Copy out exactly the line that contains "compound; symmetry; method;" and all lines following it to the end of the data.

INFORMATION PROVIDED:
================

Computed values

compound; symmetry; method; remark; largest atomic moment [μB]
La2TbTiO6; P-62m; r2SCAN+U; 4f moments left out; 0.11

================

TASK OUTPUT:
compound; symmetry; method; remark; largest atomic moment [μB]
La2TbTiO6; P-62m; r2SCAN+U; 4f moments left out; 0.11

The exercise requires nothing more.